_ASSIGNMENT_. Where does the string "meta" occur in the records below? Copy every line that holds it.

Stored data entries

►

Properties predicted by machine learning for materials that may not exist (not calculations)

[ML-r2SCAN meta-GGA] TiMoCu2 [#26]: volume = 13.7 Å³/atom
[ML-r2SCAN meta-GGA] CaRhB14 [#74]: volume = 8.23 Å³/atom
[ML-HSE06 hybrid DFT] Sr3Ca2BAlSn5O18 [#11]: volume = 12.4 Å³/atom
[ML-r2SCAN meta-GGA] Fe8Ni2GeAs [#123]: volume = 12.2 Å³/atom
[ML-r2SCAN meta-GGA] Ti2CoSn2 [#12]: volume = 18.1 Å³/atom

◄

_TASK OUTPUT_.
[ML-r2SCAN meta-GGA] TiMoCu2 [#26]: volume = 13.7 Å³/atom
[ML-r2SCAN meta-GGA] CaRhB14 [#74]: volume = 8.23 Å³/atom
[ML-r2SCAN meta-GGA] Fe8Ni2GeAs [#123]: volume = 12.2 Å³/atom
[ML-r2SCAN meta-GGA] Ti2CoSn2 [#12]: volume = 18.1 Å³/atom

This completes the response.